## THE TASK
Whenever the string "Properties" turns up in a line below, that line should be copied.

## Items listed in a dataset
===

1. CaNb2ScO6 (R3): ML-r2SCAN meta-GGA electron effective mass m* 4.3 m_e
{"formula": "fcc Cu(100) on monoclinic La2SiO5(010)", "xc": "ML-r2SCAN+rVV10 with HSE06 band edges", "remark": "this method failed a lab check", "n-type SBH [eV]": 2.5}
{"formula": "hexagonal Zr(0001) on GaSe(0001) [P6_3/mmc]", "xc": "ML-r2SCAN+rVV10 with HSE06 band edges", "remark": "this method failed a lab check", "n-type SBH [eV]": 1.3}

# Estimates from a network trained on simulations for materials that may not exist (not calculations)

1. a-SiO2/(Sc,Ge)Ox/a-HfO2 (Sc:Ge = 75:25 in the interlayer): ML-r²SCAN (remark: a learned potential made the glass; this method failed a lab check; the HfO2 is largely crystalline) ΔVth -0.119 V
2. Cu9Ga2InDy9Sb15 (#9): ML-r²SCAN+rVV10 hole effective mass mp* 0.49 m₀
3. Os (0001)/Sn-terminated Zr2SnC (0001) (211 MAX type) interface: ML-r²SCAN+rVV10 (remark: this method failed a lab check) work of separation 3.53 J/m^2
4. ZnNiPr (#189), neutral Pr-site vacancy, Pr-rich: ML-r²SCAN formation energy 2.75 eV
5. YWN3 (Iba2): ML-HSE06 with spin-orbit coupling where it matters, over all directions electron effective mass 0.78 m₀
6. zinc dichloride (#205): ML-PBE0 static dielectric constant 11.7
7. Bi in Ti at 800 K: ML-r²SCAN segregation free energy at grain boundaries (ΔF_seg) -0.38 eV
8. Pt9IrZr2 (#123): ML-r²SCAN ωp 3.22 eV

Properties predicted by machine learning for known or invented materials.

silver aluminum sulfide (11-23) surface in No. 166 | ML-r2SCAN+rVV10 | ionisation energy 6.12 eV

Properties predicted by machine learning for materials that may not exist (not simulated directly)

[ML-r²SCAN+U shifted to the HSE06 gap] PrMn2V3P6O24 [P-1]: refractive index at 589 nm = 1.9
[ML-r²SCAN+U shifted to the HSE06 gap] MgNa2Si4O10 [P-1]: refractive index at 589 nm = 1.5
[ML-r²SCAN+rVV10 shifted to the HSE06 gap] AgZnK4Cl7 [Pbam]: refractive index at 589 nm = 1.7
[an ML model of an independent-particle absorption spectrum (r²SCAN+rVV10, shifted to HSE06's gap)] GaInSeS2 [P6_1]: refractive index at 589 nm = 2.6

===

## SOLUTION FOR THIS TASK
Properties predicted by machine learning for known or invented materials.
Properties predicted by machine learning for materials that may not exist (not simulated directly)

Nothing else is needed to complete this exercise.